WHAT NEEDS TO BE DONE: A stretch of the entries below is to be set down exactly, running from the line with "wolframite InTaO4 &" through the line with "functional: HSE06 on r2SCAN geometries", both included, and no other line.

Collected data:
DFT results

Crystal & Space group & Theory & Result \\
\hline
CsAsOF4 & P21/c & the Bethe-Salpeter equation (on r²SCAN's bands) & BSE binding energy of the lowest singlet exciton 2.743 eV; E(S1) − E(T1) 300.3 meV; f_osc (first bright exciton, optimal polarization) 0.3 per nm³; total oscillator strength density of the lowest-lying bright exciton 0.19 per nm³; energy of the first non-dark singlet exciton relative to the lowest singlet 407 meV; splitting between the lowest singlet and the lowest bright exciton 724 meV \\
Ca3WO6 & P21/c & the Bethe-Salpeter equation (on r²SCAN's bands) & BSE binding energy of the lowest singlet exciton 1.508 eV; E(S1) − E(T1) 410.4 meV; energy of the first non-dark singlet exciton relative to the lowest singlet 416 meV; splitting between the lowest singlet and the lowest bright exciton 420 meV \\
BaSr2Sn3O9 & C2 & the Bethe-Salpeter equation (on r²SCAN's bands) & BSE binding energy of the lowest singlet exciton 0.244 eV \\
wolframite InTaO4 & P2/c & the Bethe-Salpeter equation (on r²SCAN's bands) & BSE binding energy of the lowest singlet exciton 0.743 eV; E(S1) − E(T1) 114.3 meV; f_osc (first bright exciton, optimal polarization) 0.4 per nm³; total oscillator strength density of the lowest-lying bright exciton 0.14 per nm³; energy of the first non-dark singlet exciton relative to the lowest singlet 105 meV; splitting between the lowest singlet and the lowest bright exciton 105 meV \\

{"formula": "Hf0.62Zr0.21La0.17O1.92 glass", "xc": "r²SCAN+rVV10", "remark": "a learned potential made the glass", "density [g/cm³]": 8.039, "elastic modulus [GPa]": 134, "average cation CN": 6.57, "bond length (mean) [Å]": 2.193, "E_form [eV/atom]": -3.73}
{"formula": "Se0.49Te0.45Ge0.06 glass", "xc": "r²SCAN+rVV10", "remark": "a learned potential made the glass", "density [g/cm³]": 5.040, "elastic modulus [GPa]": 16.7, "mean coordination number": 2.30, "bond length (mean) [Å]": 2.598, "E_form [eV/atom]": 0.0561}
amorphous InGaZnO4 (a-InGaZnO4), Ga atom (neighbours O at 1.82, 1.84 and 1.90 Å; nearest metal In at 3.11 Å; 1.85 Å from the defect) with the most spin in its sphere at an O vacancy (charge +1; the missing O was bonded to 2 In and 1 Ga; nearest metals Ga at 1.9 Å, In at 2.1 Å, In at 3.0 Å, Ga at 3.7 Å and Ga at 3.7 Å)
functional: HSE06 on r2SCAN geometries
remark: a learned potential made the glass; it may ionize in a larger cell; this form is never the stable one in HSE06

YOUR SOLUTION:
wolframite InTaO4 & P2/c & the Bethe-Salpeter equation (on r²SCAN's bands) & BSE binding energy of the lowest singlet exciton 0.743 eV; E(S1) − E(T1) 114.3 meV; f_osc (first bright exciton, optimal polarization) 0.4 per nm³; total oscillator strength density of the lowest-lying bright exciton 0.14 per nm³; energy of the first non-dark singlet exciton relative to the lowest singlet 105 meV; splitting between the lowest singlet and the lowest bright exciton 105 meV \\

{"formula": "Hf0.62Zr0.21La0.17O1.92 glass", "xc": "r²SCAN+rVV10", "remark": "a learned potential made the glass", "density [g/cm³]": 8.039, "elastic modulus [GPa]": 134, "average cation CN": 6.57, "bond length (mean) [Å]": 2.193, "E_form [eV/atom]": -3.73}
{"formula": "Se0.49Te0.45Ge0.06 glass", "xc": "r²SCAN+rVV10", "remark": "a learned potential made the glass", "density [g/cm³]": 5.040, "elastic modulus [GPa]": 16.7, "mean coordination number": 2.30, "bond length (mean) [Å]": 2.598, "E_form [eV/atom]": 0.0561}
amorphous InGaZnO4 (a-InGaZnO4), Ga atom (neighbours O at 1.82, 1.84 and 1.90 Å; nearest metal In at 3.11 Å; 1.85 Å from the defect) with the most spin in its sphere at an O vacancy (charge +1; the missing O was bonded to 2 In and 1 Ga; nearest metals Ga at 1.9 Å, In at 2.1 Å, In at 3.0 Å, Ga at 3.7 Å and Ga at 3.7 Å)
functional: HSE06 on r2SCAN geometries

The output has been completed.